** Instructions for the task **
Repeat the records below exactly, beginning at the first line and finishing with the line that contains "zinc blende Al0.67Sc0.33N".
———
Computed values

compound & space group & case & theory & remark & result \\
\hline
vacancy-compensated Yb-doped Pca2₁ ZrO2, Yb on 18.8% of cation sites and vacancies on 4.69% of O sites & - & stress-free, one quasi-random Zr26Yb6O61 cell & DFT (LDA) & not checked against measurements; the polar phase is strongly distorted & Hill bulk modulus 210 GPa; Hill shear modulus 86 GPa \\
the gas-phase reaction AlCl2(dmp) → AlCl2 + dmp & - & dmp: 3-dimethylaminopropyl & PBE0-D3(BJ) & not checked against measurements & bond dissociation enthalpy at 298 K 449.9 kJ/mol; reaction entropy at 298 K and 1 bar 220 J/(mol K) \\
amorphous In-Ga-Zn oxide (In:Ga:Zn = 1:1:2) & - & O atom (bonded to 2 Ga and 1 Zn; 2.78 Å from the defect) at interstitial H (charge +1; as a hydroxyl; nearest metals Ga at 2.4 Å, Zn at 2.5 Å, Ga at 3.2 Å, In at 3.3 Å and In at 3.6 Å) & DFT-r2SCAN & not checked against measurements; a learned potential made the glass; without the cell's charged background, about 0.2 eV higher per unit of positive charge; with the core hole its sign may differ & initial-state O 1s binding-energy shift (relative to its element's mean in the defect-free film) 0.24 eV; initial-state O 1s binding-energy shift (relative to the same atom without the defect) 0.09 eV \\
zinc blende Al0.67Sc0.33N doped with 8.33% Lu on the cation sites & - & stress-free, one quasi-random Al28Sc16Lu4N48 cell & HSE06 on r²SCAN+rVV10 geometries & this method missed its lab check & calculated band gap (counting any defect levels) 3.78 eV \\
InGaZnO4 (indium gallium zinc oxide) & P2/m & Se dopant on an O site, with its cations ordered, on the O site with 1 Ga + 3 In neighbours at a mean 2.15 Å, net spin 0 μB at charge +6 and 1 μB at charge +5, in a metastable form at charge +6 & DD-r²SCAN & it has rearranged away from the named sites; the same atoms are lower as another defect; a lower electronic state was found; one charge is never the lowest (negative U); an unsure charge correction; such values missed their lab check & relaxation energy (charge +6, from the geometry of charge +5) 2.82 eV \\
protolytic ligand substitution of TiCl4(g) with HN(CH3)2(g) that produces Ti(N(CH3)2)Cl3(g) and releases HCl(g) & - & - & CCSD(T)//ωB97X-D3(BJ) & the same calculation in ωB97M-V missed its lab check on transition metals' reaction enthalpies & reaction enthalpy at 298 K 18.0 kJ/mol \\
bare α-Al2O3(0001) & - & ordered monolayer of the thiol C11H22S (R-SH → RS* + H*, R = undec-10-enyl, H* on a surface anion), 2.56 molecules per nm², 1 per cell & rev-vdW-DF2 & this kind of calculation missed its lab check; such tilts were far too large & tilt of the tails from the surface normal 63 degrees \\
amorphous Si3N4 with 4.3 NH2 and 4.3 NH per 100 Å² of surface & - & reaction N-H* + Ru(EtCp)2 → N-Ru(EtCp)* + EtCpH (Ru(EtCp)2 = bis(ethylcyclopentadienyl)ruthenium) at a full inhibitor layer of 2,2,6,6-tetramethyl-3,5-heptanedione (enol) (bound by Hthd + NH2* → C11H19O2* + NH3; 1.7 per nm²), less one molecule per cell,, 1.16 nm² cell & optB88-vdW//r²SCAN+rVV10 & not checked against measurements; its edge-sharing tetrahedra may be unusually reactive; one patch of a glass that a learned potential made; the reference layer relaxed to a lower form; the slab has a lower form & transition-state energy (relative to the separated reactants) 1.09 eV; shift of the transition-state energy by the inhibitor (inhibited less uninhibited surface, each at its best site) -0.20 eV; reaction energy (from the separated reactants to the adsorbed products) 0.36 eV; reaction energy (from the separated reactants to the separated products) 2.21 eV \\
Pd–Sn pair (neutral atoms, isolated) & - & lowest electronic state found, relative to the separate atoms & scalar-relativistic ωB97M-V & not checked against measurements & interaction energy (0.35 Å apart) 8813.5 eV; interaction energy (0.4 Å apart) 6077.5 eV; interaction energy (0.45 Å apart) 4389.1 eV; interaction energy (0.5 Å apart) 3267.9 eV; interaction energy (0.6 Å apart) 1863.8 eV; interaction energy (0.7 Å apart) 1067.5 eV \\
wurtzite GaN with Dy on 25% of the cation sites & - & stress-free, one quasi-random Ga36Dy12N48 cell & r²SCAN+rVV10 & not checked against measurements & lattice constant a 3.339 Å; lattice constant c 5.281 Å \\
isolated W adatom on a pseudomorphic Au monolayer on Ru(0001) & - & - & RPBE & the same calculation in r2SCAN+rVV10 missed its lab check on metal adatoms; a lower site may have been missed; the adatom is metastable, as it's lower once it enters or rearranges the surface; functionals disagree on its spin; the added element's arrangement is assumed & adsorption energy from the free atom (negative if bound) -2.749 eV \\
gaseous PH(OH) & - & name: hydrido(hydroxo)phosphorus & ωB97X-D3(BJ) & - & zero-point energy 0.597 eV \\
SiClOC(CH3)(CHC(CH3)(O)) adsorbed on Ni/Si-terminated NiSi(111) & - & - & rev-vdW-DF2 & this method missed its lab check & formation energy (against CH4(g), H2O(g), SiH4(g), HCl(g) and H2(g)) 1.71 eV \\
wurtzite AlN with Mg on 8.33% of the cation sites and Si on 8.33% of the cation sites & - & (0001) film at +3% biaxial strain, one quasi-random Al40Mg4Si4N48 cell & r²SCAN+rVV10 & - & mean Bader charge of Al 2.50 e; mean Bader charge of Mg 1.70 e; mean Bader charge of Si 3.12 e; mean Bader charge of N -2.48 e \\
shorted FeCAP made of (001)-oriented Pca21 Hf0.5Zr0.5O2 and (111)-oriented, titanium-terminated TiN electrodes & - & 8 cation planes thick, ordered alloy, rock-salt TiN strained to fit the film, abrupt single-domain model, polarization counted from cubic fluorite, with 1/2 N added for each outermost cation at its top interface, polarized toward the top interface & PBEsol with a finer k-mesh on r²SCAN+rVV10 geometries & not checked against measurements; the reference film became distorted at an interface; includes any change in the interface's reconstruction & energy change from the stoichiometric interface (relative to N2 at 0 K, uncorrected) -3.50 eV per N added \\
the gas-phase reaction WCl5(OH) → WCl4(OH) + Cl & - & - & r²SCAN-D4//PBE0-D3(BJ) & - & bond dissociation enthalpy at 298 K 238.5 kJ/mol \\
———
** Response to this exercise **
Computed values

compound & space group & case & theory & remark & result \\
\hline
vacancy-compensated Yb-doped Pca2₁ ZrO2, Yb on 18.8% of cation sites and vacancies on 4.69% of O sites & - & stress-free, one quasi-random Zr26Yb6O61 cell & DFT (LDA) & not checked against measurements; the polar phase is strongly distorted & Hill bulk modulus 210 GPa; Hill shear modulus 86 GPa \\
the gas-phase reaction AlCl2(dmp) → AlCl2 + dmp & - & dmp: 3-dimethylaminopropyl & PBE0-D3(BJ) & not checked against measurements & bond dissociation enthalpy at 298 K 449.9 kJ/mol; reaction entropy at 298 K and 1 bar 220 J/(mol K) \\
amorphous In-Ga-Zn oxide (In:Ga:Zn = 1:1:2) & - & O atom (bonded to 2 Ga and 1 Zn; 2.78 Å from the defect) at interstitial H (charge +1; as a hydroxyl; nearest metals Ga at 2.4 Å, Zn at 2.5 Å, Ga at 3.2 Å, In at 3.3 Å and In at 3.6 Å) & DFT-r2SCAN & not checked against measurements; a learned potential made the glass; without the cell's charged background, about 0.2 eV higher per unit of positive charge; with the core hole its sign may differ & initial-state O 1s binding-energy shift (relative to its element's mean in the defect-free film) 0.24 eV; initial-state O 1s binding-energy shift (relative to the same atom without the defect) 0.09 eV \\
zinc blende Al0.67Sc0.33N doped with 8.33% Lu on the cation sites & - & stress-free, one quasi-random Al28Sc16Lu4N48 cell & HSE06 on r²SCAN+rVV10 geometries & this method missed its lab check & calculated band gap (counting any defect levels) 3.78 eV \\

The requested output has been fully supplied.